### ACTION ITEM
For the material below, return exactly the lines starting at the line containing "alpha-Na2MgPb; -; (0001)" and ending at the line containing "grossular (Ca3Al2Si3O12); -;", both ends included, and no others.
※ ※ ※
Within transition-state theory on ωB97M-V//r2SCAN+rVV10, the reaction [CH3O3S]* + Hf(NMe2)4 → NMe2* + [CH3O3S]Hf(NMe2)3 (Hf(NMe2)4 = tetrakis(dimethylamido)hafnium) at a full inhibitor layer of methanesulfonic acid (bound by MeSO3H + NH2* → CH3SO3* + NH3; 3.4 per nm²), less one molecule per cell, on a-Si3N4 surface bearing 4.3 NH2 groups and 4.3 NH groups per nm² (at a gas pressure of 10 Pa, in a 1.16 nm² simulation cell) (remark: not checked against measurements; an unconfirmed saddle; its edge-sharing tetrahedra may be unusually reactive; one patch of a glass that a learned potential made; the slab has a lower form; with estimated vibrations) is found to have a base-10 logarithm of the unimolecular rate constant from the adsorbed state in s⁻¹ at 250 °C of -2.5.
Within transition-state theory on HSE06-D3(BJ)//r2SCAN+rVV10, the reaction FC6H4NH2 → C6H5FN* + H* (by N-H scission, opening one of the surface's Si-O bonds) on amorphous SiO2 with 4.1 OH/nm² (at a gas pressure of 10 Pa, in a 1.45 nm² simulation cell) (remark: r2SCAN+rVV10 missed its lab check on sticking probabilities; one patch of a glass that a learned potential made; the slab has a lower form; with estimated vibrations) is found to have a base-10 logarithm of the unimolecular rate constant from the adsorbed state in s⁻¹ at 250 °C of -5.6.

Crystal; Symmetry; Case; Theory; Remark; Result
monoclinic CuCd4O5; #12; -; r²SCAN+U; -; "largest atom-resolved magnetic moment 0.60 μ_B; μ0M 0.00 T; energy change from FM to the most stable non-FM ordering -127.8 meV per magnetic atom"
orthorhombic NbNSe; #59; -; r²SCAN+rVV10; -; "shear modulus G 36 GPa; modulus of elasticity in tension 89 GPa"
tetragonal Cs5Se2I; #140; -; r²SCAN; -; V/N 48.6 A^3/atom
CrCu11; P2/c; -; r²SCAN; -; calculated energy band gap 0.00 eV
tetragonal Co3Pd4Be5; #123; -; r²SCAN; -; "shear modulus G 92 GPa; modulus of elasticity in tension 236 GPa"
Ta4Ge; Pmn21; -; r²SCAN; -; magnetization M 0.00 μ_B/atom
trigonal VCrAl; #164; double counting: fixed, bands: r2scan, kelvin: 600; r²SCAN+DMFT at 600 K with a fixed double counting, paramagnetic; -; "paramagnetic DMFT band gap 0.0 eV; long-time μ_loc (DMFT) 1.62 μ_B; instantaneous on-site magnetic moment m_inst (DMFT) 2.57 μ_B"
tetragonal Mg4VO5; #87; double counting: following, bands: r2scan, kelvin: 600; r²SCAN+DMFT at 600 K, paramagnetic; -; "DMFT band gap in the paramagnetic phase 3.5 eV; largest long-time local moment (z component, paramagnetic DMFT) 2.92 μ_B; largest unscreened (instantaneous) local moment along one axis within DMFT 2.99 μ_B"
Ag3AlGe2; P-4m2; -; r²SCAN; -; V/N 19.4 A^3/atom
monoclinic BiRuO4; #5; -; r²SCAN+rVV10; -; V/N 13.1 A^3/atom
monoclinic Hf2Fe2BeSiH2; #12; -; GGA-PBEsol; -; V/N 10.6 A^3/atom
Cr2ZnC; P63/mmc; -; r²SCAN; -; B0 150 GPa
orthorhombic BaCu3O4; #65; -; r²SCAN; -; "density 5.45 g/cm³; cohesive energy Ec 4.44 eV atom⁻¹"
trigonal GdAc5O8; #156; -; r²SCAN; -; "largest atom-resolved magnetic moment 6.89 μ_B; μ0M 0.00 T; energy change from FM to the most stable non-FM ordering -31 meV per magnetic atom"
monoclinic Cu2Zn2O3; #7; -; r²SCAN; -; formation energy from the elements -1.11 eV atom⁻¹
monoclinic MnHf2TaN5; #12; -; r²SCAN; -; formation energy from the elements -1.43 eV atom⁻¹
orthorhombic FeHf2ZrN5; #63; -; r²SCAN; -; formation energy from the elements -1.40 eV atom⁻¹
monoclinic WIr3Si4; #11; -; r²SCAN; -; V/N 14.6 A^3/atom
rhombohedral La3NiO4; #166; -; r²SCAN; -; V/N 16.9 A^3/atom
SrZr(BO3)2; P63/m; -; DD-r²SCANH with spin-orbit coupling; -; calculated energy band gap 8.27 eV
monoclinic W3Se5S5; #4; -; r²SCAN+rVV10; -; "density 6.22 g/cm³; E_hull (compound itself excluded from the hull) 23 meV per atom; cohesive energy Ec 4.74 eV atom⁻¹"
tetragonal CuNbPtS4; #82; -; r²SCAN; -; "density 4.98 g/cm³; E_hull (compound itself excluded from the hull) 189 meV per atom; cohesive energy Ec 4.60 eV atom⁻¹"
ZnInMoO4; Imma; -; r²SCAN+U; -; V/N 12.4 A^3/atom
monoclinic LaTa2NbN6; #8; -; r²SCAN; -; V/N 13.2 A^3/atom
YPd15Sn4; P4/mmm; (001) surface; r²SCAN; -; E_surf 1.50 J m⁻²
hexagonal CaSn(CO3)2; #194; -; r²SCAN; -; magnetization M 0.00 μ_B/atom
tetragonal CsNiO2; #122; -; HSE; -; "calculated direct band gap 3.17 eV; density 5.26 g/cm³; E_hull (compound itself excluded from the hull) 97 meV per atom"
orthorhombic SrTcO3; -; -; r²SCAN; -; "shear modulus G 80 GPa; modulus of elasticity in tension 210 GPa"
alpha-Na2MgPb; -; (0001) surface plane; r²SCAN; -; workfunction 2.14 eV
GaRuO4; P21/c; -; r²SCAN; -; "density 6.29 g/cm³; cohesive energy Ec 4.88 eV atom⁻¹"
grossular (Ca3Al2Si3O12); -; (100) surface plane; r²SCAN; may be polar; E_surf 1.83 J m⁻²
SrTa3Au; I4mm; -; r²SCAN; the magnetic order is undecided; magnetization M 0.06 μ_B/atom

DFT-HSE06 predicts that trigonal NaBaYBr6 (P-31c) has a calculated minimum vertical gap between the valence and conduction bands of 5.65 eV, a calculated band gap with SOC of 5.48 eV and a calculated lowest direct energy gap with spin–orbit effects of 5.60 eV. DFT-HSE06 predicts that tetragonal Cs2NaRuOF5 (I4mm) has a calculated minimum vertical gap between the valence and conduction bands of 3.36 eV. DFT-HSE06 predicts that monoclinic La2NSeF (C2/m) has a calculated minimum vertical gap between the valence and conduction bands of 3.29 eV and a calculated band gap with SOC of 3.01 eV. r²SCAN+U gives Na10Mn2O9 (P-1) a calculated minimum vertical gap between the valence and conduction bands of 0.97 eV. DFT-HSE06 gives rhombohedral Cs4PCl (R-3m) a calculated minimum vertical gap between the valence and conduction bands of 0.91 eV and a calculated band gap with SOC of 0.49 eV. DFT-HSE06 gives orthorhombic Tl2CaBr4 (Pbam) a calculated minimum vertical gap between the valence and conduction bands of 3.72 eV, a calculated band gap with SOC of 3.45 eV and a calculated lowest direct energy gap with spin–orbit effects of 3.45 eV. DFT-HSE06 predicts that monoclinic Rb2CePmS4 (P2/m) (remark: 4f levels left out) has a calculated minimum vertical gap between the valence and conduction bands of 2.87 eV. DFT-HSE06 gives triclinic Li3V2O2(PO4)2 (P-1) a calculated minimum vertical gap between the valence and conduction bands of 2.34 eV.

First-principles data

In$_2$Te$_3$ in R$\bar{3}$m, 2D sheet, 1 layer by vdW-DF-cx -> workfunction 5.4 eV
Fe$_2$CoPd in P4/mmm by EAM (force field) -> volume 12 Å3/atom
CoAl2 in P-3m1 by PBE -> unit-cell edge length a 2.749 angstrom, lattice parameter c 12.96 angstrom
BaScAlB$_2$O$_7$ in R3 by MACE-MPA-0 (machine-learned potential) -> polycrystalline transverse sound velocity 2.466 km s⁻¹, θ$_D$ from elastic constants 325.8 K
HfPtS4 in P2/m by HSE06@PBE (remark: doubtful: the cell's symmetry or starting geometry may have kept it from a lower structure) -> calculated band gap 1.4 eV
RhIr$_3$O$_8$ in Cmmm, iridium-site bismuth (site 2 of 2), 1 in 6 by PBEsol -> unit-cell edge length a 6.437 angstrom, cell parameter along the b axis 6.433 angstrom, lattice parameter c 6.379 angstrom, average distance from the dopant site to its 6 nearest neighbors 2.140 angstrom, ΔV/V (per-atom volumes) 4.568 %
2H delafossite GaCuO$_2$, (10$\bar{1}$0) facet, 13.1 Å film by r²SCAN+D3(BJ)-ATM -> ionization potential 5.0 eV
InGaAlP$_3$ in P3m1, (11$\bar{2}$0) facet, 8.0 Å film by PBE -> electron affinity 4.0 eV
Simulation summary

crystal & symmetry & system & method & ionization potential [eV] \\
\hline
LiAlP$_2$S$_6$ & C2/c & isolated sheet, 2 monolayers & HSE06+D3 & 7.10 \\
※ ※ ※
### WRITTEN RESPONSE
alpha-Na2MgPb; -; (0001) surface plane; r²SCAN; -; workfunction 2.14 eV
GaRuO4; P21/c; -; r²SCAN; -; "density 6.29 g/cm³; cohesive energy Ec 4.88 eV atom⁻¹"
grossular (Ca3Al2Si3O12); -; (100) surface plane; r²SCAN; may be polar; E_surf 1.83 J m⁻²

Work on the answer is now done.